*TASK ITEM*. I need the lines below from the one with "With r2SCAN+rVV10, we" down to the one with "Calculations on CO2/α-Al2O3(0001)" reproduced exactly, both ends included, and nothing else.

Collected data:
=-=-=-=-=

Computed values

With r2SCAN+rVV10, we obtain for BH3 on trimethylsilylated α-cristobalite SiO2(101) (2.4 OSiMe3 and 2.4 OH per nm²) (not dissociated, surface concentration 0.61E14 cm-2) (remark: not checked against measurements; distant slab atoms move, so it may depend on the cell's size; one of several forms of this termination; counts from the monomer, though the vapour can be largely dimers; at best metastable, as a reacted form is lower in r2SCAN+rVV10) an E_slab+ads − E_slab − E_ads,free of -0.82 eV.
Calculations on CO2/α-Al2O3(0001) (clean surface) (not dissociated, surface concentration 0.73E14 cm-2) with rev-vdW-DF2//r2SCAN+rVV10 yield an E_slab+ads − E_slab − E_ads,free of -1.38 eV.
With ωB97M-V//r2SCAN+rVV10, we obtain for adsorbed SiCl4 on Si(111):CH3 with every surface Si site bearing one CH3 (not dissociated, surface concentration 0.87E14 cm-2) (remark: not checked against measurements) an E_slab+ads − E_slab − E_ads,free of -0.37 eV.
Calculations on NH3 adsorbed on Mo(110) precovered with 1.7 PhEt per nm² (1.75 nm² cell, PhEt: ethylbenzene) with r2SCAN+rVV10//rev-vdW-DF2 (remark: the same calculation in rev-vdW-DF2 missed its lab check on clean surfaces; the search may have missed a lower arrangement of the layer) yield a chemisorption or physisorption energy (negative if bound) of -0.92 eV.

=-=-=-=-=

*SOLUTION FOR THIS EXERCISE*.
With r2SCAN+rVV10, we obtain for BH3 on trimethylsilylated α-cristobalite SiO2(101) (2.4 OSiMe3 and 2.4 OH per nm²) (not dissociated, surface concentration 0.61E14 cm-2) (remark: not checked against measurements; distant slab atoms move, so it may depend on the cell's size; one of several forms of this termination; counts from the monomer, though the vapour can be largely dimers; at best metastable, as a reacted form is lower in r2SCAN+rVV10) an E_slab+ads − E_slab − E_ads,free of -0.82 eV.
Calculations on CO2/α-Al2O3(0001) (clean surface) (not dissociated, surface concentration 0.73E14 cm-2) with rev-vdW-DF2//r2SCAN+rVV10 yield an E_slab+ads − E_slab − E_ads,free of -1.38 eV.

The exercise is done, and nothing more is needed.